**Your task:** Return, word for word, the lines of the listing below from the one with "Surrogate-model predictions" through the one with "ZrO2 (space group", and no other lines.

**Extracted information:**
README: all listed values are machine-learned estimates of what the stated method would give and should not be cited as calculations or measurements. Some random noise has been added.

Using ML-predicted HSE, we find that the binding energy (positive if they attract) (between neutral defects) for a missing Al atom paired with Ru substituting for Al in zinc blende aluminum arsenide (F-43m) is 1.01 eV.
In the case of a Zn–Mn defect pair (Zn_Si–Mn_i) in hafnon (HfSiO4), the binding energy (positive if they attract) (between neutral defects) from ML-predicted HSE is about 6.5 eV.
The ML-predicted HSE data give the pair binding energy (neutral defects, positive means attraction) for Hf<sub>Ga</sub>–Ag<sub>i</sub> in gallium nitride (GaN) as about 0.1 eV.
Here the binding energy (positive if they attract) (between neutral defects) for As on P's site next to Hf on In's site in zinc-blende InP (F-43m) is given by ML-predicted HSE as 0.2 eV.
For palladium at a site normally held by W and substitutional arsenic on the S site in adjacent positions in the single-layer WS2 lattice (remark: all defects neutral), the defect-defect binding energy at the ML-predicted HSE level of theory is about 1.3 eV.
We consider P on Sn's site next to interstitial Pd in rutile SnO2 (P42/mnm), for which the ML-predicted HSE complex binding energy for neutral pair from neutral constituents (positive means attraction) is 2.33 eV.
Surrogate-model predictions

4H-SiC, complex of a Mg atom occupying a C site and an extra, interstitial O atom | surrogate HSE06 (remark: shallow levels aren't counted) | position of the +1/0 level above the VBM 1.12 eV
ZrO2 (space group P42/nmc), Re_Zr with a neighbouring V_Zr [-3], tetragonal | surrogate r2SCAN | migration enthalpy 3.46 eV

--

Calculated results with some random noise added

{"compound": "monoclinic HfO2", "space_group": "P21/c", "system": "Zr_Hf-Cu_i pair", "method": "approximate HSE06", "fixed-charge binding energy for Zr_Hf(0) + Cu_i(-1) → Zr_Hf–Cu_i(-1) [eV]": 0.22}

* * *

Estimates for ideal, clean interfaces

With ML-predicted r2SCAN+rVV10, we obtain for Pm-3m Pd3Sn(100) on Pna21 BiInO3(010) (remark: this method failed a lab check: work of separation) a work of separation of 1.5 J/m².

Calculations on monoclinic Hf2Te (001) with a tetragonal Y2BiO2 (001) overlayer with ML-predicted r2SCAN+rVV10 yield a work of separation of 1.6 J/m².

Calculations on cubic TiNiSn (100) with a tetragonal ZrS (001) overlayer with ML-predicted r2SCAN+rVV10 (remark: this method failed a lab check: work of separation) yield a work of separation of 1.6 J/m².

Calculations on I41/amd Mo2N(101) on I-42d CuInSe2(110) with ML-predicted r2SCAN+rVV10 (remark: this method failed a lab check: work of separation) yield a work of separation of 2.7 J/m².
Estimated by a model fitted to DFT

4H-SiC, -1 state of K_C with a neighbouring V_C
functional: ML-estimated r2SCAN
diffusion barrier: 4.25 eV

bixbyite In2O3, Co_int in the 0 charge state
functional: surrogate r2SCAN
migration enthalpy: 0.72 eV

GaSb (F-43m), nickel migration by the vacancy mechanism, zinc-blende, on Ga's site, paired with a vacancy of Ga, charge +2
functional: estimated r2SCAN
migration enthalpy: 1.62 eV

**Expected answer:**
Surrogate-model predictions

4H-SiC, complex of a Mg atom occupying a C site and an extra, interstitial O atom | surrogate HSE06 (remark: shallow levels aren't counted) | position of the +1/0 level above the VBM 1.12 eV
ZrO2 (space group P42/nmc), Re_Zr with a neighbouring V_Zr [-3], tetragonal | surrogate r2SCAN | migration enthalpy 3.46 eV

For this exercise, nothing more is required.